Activity: Since only a count is wanted, work out how many lines in the material below contain the word "from" and return that number.

──────────

Simulation summary

Task: estimate the ωB97M-V//r²SCAN+rVV10 result for isopropoxodimethylaluminium adsorbed on methylated amorphous SiO2 (a model of SiOCH), with 2.8 Si-CH3 and 1.4 OH per nm² (1.45 nm² cell) (remark: not checked against measurements; one patch of a glass that a learned potential made; the slab may have a lower form).
Answer: molecular adsorption energy (negative if bound) -1.58 eV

## Zn4S2SeTe in #6
WC results
hole effective mass (harmonic mean over directions): 0.295 m_e

## ZnHgSe2 in #8, [001] axis strained uniaxially by +1%
r²SCAN results
distance from selenium to the furthest atom in its first coordination sphere: 2.678 Å
average transverse strain: -0.338 %

## Co3Cu2Ge in Cmmm
MACE-MPA-0 (machine-learned potential) results
remark: without LO-TO splitting
highest phonon wavenumber at q = 0 (without LO–TO splitting): 257 1/cm

## In3Ga3Sb2As2P2 in #8
r²SCAN results
remark: doubtful: the gap is so narrow that the bands may be inverted
me*: 0.04 m_e

## AgZn2AlS2O2 in #42
r²SCAN results
crystal density: 4.739 g/cc
avg. NN distance rNN: 2.042 Å
a: 7.200 Å
lattice constant b: 7.562 Å
cell length c: 9.312 Å
average distance d_avg from S to the 4 nearest atoms: 2.340 Å

## Ca2MgH6 in P-3m1
PET-OMAD-S (machine-learned potential) results
polycrystalline shear modulus in the Voigt-Reuss-Hill approximation: 38.55 GPa
VRH-averaged elastic modulus E: 92.43 GPa
elastic modulus C11: 90.35 GPa
elastic modulus C12: 22.52 GPa
elastic modulus C13: 32.91 GPa
elastic modulus C33: 106.7 GPa

## Mn7Al2 in #164
OFR2 results
remark: doubtful
net magnetic moment μ: 0.28 μB/atom

## half-Heusler TiPtGe, [001] axis strained uniaxially by +1%
WC results
lowest q = 0 optical phonon frequency ν_opt (minus sign if imaginary): 190.8 1/cm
Simulation summary

SCAN gives the (010) surface of In2Ga2AlAs5 in Cm (4.1 Å film) an ionization potential of 5.40 eV. DFT-LDA gives a 2D sheet of orthorhombic PbO (lead monoxide) in Pmn21 (3-layer slab) an ionization potential of 4.93 eV. PBE+D3(BJ) predicts that the (10-10) surface of LuF3 in P-3m1 (16.5 Å film) has an ionization potential of 8.84 eV. PBE+D3(BJ) gives the (11-20) surface of 2H-CuGaO2 in P63/mmc (4.5 Å film) an ionization potential of 4.66 eV. DFT (PBEsol) predicts that a theta-aluminium oxide(100) slab (film thickness 11.5 Å) has an ionization potential of 6.96 eV. HSE06@PBE gives the (10-10) surface of 6H-ZnS in P63mc (4.4 Å film) an ionization potential of 5.71 eV. Experimentally, ZnS (phase not stated) has an ionisation energy of 7.5 eV (photothreshold). PBE+D3(BJ) predicts that a 2D sheet of tetragonal LaOI (lanthanum oxide iodide) in P4/nmm (1 ML) has an ionization potential of 6.53 eV. rev-vdW-DF2 gives a trigonal ordered Si0.5Ge0.5(11-20) slab in P3m1 (H-passivated thin film, t = 4.0 Å) an ionization potential of 5.19 eV.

Computed values

LaNdRh$_4$Pt$_6$ (space group No. 71) by r²SCAN (remark: doubtful) => alloy formation enthalpy from the Cmmm parent compounds LaRh$_2$Pt$_3$ and NdRh$_2$Pt$_3$ 0.859 meV/atom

──────────

Written response: 3